YOUR INSTRUCTIONS:
Quote only the lines from the top of the listing below down to and including the line with "Predictions of a".

DATA BLOCK:
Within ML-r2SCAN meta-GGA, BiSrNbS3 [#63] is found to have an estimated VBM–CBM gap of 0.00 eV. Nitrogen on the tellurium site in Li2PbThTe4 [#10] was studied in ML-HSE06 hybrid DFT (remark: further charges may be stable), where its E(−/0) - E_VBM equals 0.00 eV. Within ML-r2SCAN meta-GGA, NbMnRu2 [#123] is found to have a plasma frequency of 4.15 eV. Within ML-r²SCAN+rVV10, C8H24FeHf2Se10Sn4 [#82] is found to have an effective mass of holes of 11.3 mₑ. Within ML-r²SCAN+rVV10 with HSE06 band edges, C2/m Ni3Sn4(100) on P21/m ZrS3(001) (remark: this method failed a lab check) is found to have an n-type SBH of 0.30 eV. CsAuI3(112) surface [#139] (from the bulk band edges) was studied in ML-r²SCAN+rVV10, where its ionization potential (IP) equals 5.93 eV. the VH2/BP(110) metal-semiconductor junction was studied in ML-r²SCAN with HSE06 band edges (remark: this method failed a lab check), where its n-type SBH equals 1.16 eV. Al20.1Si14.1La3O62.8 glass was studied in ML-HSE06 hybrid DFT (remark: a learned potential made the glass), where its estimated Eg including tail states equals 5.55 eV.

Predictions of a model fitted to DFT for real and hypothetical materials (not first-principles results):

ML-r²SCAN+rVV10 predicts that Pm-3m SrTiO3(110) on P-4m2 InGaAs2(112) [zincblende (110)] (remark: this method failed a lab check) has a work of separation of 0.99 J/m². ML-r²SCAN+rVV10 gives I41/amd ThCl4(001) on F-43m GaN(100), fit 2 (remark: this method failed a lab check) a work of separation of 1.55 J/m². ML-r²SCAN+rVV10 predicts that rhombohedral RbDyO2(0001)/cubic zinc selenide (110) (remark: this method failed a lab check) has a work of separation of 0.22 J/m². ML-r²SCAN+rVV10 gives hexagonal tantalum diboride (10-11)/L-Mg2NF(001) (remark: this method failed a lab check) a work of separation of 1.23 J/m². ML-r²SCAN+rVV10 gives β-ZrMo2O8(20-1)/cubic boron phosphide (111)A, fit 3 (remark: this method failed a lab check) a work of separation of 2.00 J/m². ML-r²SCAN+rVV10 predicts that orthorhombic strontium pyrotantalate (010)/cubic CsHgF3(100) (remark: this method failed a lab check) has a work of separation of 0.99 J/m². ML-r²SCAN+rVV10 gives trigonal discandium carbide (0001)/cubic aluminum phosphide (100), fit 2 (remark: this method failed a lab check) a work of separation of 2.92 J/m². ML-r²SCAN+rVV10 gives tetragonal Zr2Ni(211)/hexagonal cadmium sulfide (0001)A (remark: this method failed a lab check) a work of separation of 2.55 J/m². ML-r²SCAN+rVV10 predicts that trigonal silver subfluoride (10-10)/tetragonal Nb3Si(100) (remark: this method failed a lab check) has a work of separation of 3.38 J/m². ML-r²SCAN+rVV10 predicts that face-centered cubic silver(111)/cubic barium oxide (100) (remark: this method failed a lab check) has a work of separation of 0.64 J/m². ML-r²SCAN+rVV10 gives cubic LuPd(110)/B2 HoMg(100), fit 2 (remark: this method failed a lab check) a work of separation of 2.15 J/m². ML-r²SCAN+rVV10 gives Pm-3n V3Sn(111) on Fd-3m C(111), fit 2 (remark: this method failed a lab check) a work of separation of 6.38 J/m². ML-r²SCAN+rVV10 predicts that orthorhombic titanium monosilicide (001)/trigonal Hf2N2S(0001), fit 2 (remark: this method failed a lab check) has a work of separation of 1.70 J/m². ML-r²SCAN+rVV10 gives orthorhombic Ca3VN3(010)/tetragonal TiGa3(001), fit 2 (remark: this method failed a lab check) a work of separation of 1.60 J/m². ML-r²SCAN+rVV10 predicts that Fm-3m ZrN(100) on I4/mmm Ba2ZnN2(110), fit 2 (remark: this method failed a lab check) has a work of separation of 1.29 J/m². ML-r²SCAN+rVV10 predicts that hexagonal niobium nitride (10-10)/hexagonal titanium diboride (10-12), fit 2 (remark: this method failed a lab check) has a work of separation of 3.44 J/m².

EXERCISE RESPONSE:
Within ML-r2SCAN meta-GGA, BiSrNbS3 [#63] is found to have an estimated VBM–CBM gap of 0.00 eV. Nitrogen on the tellurium site in Li2PbThTe4 [#10] was studied in ML-HSE06 hybrid DFT (remark: further charges may be stable), where its E(−/0) - E_VBM equals 0.00 eV. Within ML-r2SCAN meta-GGA, NbMnRu2 [#123] is found to have a plasma frequency of 4.15 eV. Within ML-r²SCAN+rVV10, C8H24FeHf2Se10Sn4 [#82] is found to have an effective mass of holes of 11.3 mₑ. Within ML-r²SCAN+rVV10 with HSE06 band edges, C2/m Ni3Sn4(100) on P21/m ZrS3(001) (remark: this method failed a lab check) is found to have an n-type SBH of 0.30 eV. CsAuI3(112) surface [#139] (from the bulk band edges) was studied in ML-r²SCAN+rVV10, where its ionization potential (IP) equals 5.93 eV. the VH2/BP(110) metal-semiconductor junction was studied in ML-r²SCAN with HSE06 band edges (remark: this method failed a lab check), where its n-type SBH equals 1.16 eV. Al20.1Si14.1La3O62.8 glass was studied in ML-HSE06 hybrid DFT (remark: a learned potential made the glass), where its estimated Eg including tail states equals 5.55 eV.

Predictions of a model fitted to DFT for real and hypothetical materials (not first-principles results):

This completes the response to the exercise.